* [ASSIGNED TASK]: Which lines in the data contain the word "glass"? Please copy each of them.

= Beginning of Section =

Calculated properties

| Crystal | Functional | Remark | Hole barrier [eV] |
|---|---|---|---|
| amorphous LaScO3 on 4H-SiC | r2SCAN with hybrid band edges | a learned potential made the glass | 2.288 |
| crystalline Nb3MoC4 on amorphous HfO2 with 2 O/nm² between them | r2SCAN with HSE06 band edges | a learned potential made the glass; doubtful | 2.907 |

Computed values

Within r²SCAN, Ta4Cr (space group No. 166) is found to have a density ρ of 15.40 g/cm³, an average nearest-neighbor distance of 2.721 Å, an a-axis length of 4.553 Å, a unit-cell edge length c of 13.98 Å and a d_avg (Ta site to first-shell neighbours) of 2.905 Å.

= End of Section =
= Beginning of Section =

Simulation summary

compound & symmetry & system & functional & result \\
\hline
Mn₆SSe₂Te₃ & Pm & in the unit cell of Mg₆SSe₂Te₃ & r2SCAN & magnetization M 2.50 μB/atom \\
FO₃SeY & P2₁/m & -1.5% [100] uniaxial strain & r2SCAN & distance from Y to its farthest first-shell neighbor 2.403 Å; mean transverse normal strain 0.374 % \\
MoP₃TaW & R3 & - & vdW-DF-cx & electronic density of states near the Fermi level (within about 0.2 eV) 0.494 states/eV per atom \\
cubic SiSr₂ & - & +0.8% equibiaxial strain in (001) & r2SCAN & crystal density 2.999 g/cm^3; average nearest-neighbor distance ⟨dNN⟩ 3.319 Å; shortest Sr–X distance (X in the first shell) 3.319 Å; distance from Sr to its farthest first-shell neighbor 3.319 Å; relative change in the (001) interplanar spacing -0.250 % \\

= End of Section =

* [REPLY TO THE EXERCISE]:
| amorphous LaScO3 on 4H-SiC | r2SCAN with hybrid band edges | a learned potential made the glass | 2.288 |
| crystalline Nb3MoC4 on amorphous HfO2 with 2 O/nm² between them | r2SCAN with HSE06 band edges | a learned potential made the glass; doubtful | 2.907 |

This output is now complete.